AIM OF THE TASK:
Starting at the line that holds "HfZn2 on InGaP2(110);", set down each line through the end of the listing, exactly as written and with nothing added.

GIVEN MATERIAL:
════════════════════
In0.75Al0.25As0.375Sb0.625/InSb on In0.75Ga0.25Sb(110); ML-HSE06+SOC (remark: this method failed a lab check); conduction band offset E_c(second layer) − E_c(first layer): 0.30 eV
HfZn2 on InGaP2(110); ML-DFT (r2SCAN); γ_int: 0.22 J/m²
La-Mg-Cu compound LaMgCu (I4/mmm, tetragonal); ML-DFT (r2SCAN); estimated VBM–CBM gap: 0.00 eV
tetragonal AgGaSe2(103)/corundum-type Mg4Nb2O9(0001) interface; ML-r2SCAN+rVV10 with HSE06 band edges; valence band offset E_v(film) − E_v(substrate): 1.80 eV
════════════════════
RESULT OF THIS EXERCISE:
HfZn2 on InGaP2(110); ML-DFT (r2SCAN); γ_int: 0.22 J/m²
La-Mg-Cu compound LaMgCu (I4/mmm, tetragonal); ML-DFT (r2SCAN); estimated VBM–CBM gap: 0.00 eV
tetragonal AgGaSe2(103)/corundum-type Mg4Nb2O9(0001) interface; ML-r2SCAN+rVV10 with HSE06 band edges; valence band offset E_v(film) − E_v(substrate): 1.80 eV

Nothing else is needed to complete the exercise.